Task
Copy each line of the entries that contains the word "fold".
Supplied material Block Start
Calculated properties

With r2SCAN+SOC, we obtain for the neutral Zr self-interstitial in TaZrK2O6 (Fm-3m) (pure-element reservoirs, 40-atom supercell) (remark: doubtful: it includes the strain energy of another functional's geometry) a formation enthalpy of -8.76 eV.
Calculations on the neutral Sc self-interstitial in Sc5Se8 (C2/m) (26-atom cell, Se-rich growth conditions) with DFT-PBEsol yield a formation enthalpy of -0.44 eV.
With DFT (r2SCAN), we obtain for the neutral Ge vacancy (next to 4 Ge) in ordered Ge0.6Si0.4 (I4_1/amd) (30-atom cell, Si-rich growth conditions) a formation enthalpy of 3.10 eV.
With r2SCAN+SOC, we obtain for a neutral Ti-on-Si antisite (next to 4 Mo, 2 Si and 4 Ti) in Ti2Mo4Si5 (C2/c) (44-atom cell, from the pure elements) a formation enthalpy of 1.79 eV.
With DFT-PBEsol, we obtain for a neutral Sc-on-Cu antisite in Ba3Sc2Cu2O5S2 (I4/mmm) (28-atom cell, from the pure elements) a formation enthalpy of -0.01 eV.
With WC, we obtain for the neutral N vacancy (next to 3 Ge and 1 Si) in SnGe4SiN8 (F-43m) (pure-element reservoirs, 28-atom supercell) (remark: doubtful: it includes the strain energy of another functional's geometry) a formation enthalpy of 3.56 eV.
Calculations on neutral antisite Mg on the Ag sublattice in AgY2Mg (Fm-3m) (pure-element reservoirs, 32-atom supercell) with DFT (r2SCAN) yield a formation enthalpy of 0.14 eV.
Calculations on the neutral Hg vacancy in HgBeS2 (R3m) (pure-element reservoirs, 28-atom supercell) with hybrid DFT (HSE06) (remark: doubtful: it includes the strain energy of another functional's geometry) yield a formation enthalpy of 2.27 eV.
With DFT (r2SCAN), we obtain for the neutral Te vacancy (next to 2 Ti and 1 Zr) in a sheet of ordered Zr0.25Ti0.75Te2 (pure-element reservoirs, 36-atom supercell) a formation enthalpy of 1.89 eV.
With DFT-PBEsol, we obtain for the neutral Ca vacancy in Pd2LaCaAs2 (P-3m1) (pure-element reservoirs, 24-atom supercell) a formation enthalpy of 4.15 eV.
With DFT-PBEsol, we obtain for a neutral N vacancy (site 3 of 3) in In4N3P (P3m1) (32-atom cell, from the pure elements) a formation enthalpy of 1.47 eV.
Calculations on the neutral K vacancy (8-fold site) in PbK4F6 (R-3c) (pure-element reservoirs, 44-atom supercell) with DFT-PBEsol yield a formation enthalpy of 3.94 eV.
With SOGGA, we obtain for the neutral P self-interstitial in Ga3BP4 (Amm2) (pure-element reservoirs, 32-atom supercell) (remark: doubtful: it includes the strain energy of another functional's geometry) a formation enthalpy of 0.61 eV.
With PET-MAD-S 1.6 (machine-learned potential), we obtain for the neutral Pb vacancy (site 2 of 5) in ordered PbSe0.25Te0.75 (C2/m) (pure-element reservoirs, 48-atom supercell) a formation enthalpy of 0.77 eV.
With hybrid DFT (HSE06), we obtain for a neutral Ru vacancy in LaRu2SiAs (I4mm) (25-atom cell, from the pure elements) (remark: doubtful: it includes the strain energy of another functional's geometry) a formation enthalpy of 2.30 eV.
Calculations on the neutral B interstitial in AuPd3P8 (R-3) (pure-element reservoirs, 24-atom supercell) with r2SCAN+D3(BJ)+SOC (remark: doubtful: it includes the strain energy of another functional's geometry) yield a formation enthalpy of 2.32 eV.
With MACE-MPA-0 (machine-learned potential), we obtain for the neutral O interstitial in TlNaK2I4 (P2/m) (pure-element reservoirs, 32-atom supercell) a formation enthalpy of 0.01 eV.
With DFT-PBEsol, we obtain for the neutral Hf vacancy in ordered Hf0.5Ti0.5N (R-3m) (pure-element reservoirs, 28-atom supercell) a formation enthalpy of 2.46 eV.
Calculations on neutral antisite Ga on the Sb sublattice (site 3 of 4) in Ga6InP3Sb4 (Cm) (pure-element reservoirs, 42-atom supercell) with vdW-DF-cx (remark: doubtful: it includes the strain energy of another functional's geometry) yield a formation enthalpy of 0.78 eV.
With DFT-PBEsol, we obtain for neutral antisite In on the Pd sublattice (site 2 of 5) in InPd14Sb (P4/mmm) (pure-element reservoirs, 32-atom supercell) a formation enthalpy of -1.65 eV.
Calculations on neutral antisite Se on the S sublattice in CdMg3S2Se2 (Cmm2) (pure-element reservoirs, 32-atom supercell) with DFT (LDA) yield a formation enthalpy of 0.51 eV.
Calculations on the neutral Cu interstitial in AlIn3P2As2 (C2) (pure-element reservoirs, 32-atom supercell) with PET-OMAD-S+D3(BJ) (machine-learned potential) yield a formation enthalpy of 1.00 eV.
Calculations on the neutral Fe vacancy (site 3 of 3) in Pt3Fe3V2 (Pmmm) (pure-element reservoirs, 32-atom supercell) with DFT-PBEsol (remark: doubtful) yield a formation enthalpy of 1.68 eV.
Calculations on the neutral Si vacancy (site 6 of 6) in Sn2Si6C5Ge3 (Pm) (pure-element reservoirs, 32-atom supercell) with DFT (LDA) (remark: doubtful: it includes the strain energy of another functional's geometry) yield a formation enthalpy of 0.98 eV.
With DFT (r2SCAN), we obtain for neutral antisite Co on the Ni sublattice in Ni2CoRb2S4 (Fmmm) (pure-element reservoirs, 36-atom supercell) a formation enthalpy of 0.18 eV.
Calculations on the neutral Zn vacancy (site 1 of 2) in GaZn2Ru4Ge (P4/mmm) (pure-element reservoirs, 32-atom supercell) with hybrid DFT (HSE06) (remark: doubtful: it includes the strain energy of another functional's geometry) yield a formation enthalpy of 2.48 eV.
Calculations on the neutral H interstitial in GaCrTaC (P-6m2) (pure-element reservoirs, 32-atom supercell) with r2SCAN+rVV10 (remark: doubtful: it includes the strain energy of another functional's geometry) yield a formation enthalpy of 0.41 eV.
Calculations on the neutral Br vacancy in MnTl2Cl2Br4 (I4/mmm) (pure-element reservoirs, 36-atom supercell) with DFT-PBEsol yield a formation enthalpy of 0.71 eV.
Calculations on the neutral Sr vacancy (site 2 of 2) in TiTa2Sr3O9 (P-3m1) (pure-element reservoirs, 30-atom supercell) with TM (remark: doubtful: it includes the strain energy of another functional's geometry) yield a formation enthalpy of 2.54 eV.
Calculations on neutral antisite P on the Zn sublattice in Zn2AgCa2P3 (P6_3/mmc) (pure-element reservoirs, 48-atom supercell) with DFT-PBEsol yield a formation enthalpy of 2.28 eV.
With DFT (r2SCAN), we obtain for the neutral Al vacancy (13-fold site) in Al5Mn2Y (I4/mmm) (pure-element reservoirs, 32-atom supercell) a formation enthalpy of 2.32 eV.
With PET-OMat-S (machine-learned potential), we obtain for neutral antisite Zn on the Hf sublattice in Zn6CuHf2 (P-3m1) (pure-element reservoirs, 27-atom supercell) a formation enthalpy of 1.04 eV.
Supplied material Block End
Answer box
Calculations on the neutral K vacancy (8-fold site) in PbK4F6 (R-3c) (pure-element reservoirs, 44-atom supercell) with DFT-PBEsol yield a formation enthalpy of 3.94 eV.
With DFT (r2SCAN), we obtain for the neutral Al vacancy (13-fold site) in Al5Mn2Y (I4/mmm) (pure-element reservoirs, 32-atom supercell) a formation enthalpy of 2.32 eV.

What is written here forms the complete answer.